## WHAT THIS TASK INVOLVES:
Below are entries; copy exactly the lines from the one with "La2SnI2 [P-3m1], sheet, 1" through the one with "NiAs-type PtSn [P6_3/mmc], bismuth", both included, and leave out the rest.

## DATA:
━━━━━━
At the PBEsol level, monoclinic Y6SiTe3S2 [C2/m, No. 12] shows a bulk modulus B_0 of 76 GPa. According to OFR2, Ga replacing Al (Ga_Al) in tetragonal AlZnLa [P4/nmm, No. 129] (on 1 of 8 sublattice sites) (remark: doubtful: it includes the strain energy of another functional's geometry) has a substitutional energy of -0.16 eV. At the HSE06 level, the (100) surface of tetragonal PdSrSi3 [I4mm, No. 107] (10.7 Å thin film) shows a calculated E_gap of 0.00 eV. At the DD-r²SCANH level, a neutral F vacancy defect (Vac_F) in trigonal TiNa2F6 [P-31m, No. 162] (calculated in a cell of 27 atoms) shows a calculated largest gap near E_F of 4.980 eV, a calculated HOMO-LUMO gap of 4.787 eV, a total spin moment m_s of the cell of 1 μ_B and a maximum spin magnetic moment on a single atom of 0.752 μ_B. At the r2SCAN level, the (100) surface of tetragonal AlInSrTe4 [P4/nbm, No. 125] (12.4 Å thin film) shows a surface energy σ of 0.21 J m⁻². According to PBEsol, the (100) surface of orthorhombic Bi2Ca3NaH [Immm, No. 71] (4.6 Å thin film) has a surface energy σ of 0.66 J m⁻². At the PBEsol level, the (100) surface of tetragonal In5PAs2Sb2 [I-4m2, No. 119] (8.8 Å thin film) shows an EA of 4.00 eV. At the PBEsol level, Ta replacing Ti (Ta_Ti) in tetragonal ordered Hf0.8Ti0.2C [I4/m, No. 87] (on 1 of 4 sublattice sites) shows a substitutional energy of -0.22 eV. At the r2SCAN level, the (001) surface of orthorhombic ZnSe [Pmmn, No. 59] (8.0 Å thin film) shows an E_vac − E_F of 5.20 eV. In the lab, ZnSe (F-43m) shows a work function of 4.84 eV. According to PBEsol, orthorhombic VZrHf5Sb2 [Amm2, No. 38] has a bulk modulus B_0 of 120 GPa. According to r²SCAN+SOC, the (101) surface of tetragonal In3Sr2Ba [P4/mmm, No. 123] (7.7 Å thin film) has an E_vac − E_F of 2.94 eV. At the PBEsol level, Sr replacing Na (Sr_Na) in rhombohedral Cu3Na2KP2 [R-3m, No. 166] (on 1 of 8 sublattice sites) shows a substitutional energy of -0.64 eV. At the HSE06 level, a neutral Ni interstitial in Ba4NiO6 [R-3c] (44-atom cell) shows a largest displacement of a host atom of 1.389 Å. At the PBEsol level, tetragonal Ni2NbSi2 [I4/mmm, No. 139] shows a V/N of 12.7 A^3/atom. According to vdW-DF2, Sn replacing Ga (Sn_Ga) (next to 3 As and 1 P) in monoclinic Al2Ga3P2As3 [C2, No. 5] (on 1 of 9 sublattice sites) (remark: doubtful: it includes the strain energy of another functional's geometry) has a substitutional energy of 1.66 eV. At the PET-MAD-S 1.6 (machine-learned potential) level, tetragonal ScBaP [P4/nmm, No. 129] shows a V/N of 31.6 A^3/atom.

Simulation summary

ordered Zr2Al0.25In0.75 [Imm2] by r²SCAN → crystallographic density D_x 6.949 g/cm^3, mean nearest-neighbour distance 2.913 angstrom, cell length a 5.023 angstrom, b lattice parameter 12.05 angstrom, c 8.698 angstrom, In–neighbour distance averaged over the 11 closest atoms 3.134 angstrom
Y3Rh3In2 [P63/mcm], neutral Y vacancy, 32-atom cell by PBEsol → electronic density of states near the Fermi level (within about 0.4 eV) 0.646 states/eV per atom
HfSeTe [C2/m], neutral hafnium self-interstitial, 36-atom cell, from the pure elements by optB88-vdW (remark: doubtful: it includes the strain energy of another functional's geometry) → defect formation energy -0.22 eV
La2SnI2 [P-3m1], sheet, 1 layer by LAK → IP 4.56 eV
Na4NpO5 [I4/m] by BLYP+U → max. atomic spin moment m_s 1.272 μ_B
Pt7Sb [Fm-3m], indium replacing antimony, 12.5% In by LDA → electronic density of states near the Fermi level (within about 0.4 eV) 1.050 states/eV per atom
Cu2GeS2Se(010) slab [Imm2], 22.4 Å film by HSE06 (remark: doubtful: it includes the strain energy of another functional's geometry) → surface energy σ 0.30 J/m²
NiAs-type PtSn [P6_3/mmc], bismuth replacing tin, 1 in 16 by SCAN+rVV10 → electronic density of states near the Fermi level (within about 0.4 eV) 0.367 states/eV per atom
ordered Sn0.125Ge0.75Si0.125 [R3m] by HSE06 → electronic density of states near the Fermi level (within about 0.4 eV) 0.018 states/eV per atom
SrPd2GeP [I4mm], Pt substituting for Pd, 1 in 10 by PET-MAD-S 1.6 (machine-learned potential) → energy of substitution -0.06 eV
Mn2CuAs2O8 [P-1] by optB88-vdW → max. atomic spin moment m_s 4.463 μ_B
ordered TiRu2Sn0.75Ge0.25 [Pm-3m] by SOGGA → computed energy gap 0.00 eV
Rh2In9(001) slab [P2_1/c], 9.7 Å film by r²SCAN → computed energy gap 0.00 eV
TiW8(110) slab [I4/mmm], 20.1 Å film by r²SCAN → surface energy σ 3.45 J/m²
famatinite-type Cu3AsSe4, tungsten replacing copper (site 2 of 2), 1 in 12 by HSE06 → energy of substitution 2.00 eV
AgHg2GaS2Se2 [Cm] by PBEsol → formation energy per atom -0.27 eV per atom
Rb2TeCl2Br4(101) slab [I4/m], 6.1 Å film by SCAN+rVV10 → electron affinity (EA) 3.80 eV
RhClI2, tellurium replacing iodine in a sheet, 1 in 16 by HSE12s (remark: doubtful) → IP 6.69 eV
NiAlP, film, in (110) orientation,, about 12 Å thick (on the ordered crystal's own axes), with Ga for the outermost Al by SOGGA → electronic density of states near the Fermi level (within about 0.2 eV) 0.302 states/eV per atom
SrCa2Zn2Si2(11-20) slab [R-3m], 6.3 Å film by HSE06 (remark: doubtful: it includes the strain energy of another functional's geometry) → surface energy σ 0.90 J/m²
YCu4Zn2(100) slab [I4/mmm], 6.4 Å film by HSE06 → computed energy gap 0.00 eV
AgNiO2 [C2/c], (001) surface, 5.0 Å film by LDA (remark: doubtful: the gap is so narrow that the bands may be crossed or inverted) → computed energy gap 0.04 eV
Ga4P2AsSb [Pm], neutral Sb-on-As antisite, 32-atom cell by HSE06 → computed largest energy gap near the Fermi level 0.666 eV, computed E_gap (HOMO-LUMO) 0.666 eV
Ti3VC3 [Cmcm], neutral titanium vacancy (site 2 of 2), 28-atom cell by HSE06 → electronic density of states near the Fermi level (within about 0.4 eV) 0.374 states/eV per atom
━━━━━━
## COMPLETED TASK:
La2SnI2 [P-3m1], sheet, 1 layer by LAK → IP 4.56 eV
Na4NpO5 [I4/m] by BLYP+U → max. atomic spin moment m_s 1.272 μ_B
Pt7Sb [Fm-3m], indium replacing antimony, 12.5% In by LDA → electronic density of states near the Fermi level (within about 0.4 eV) 1.050 states/eV per atom
Cu2GeS2Se(010) slab [Imm2], 22.4 Å film by HSE06 (remark: doubtful: it includes the strain energy of another functional's geometry) → surface energy σ 0.30 J/m²
NiAs-type PtSn [P6_3/mmc], bismuth replacing tin, 1 in 16 by SCAN+rVV10 → electronic density of states near the Fermi level (within about 0.4 eV) 0.367 states/eV per atom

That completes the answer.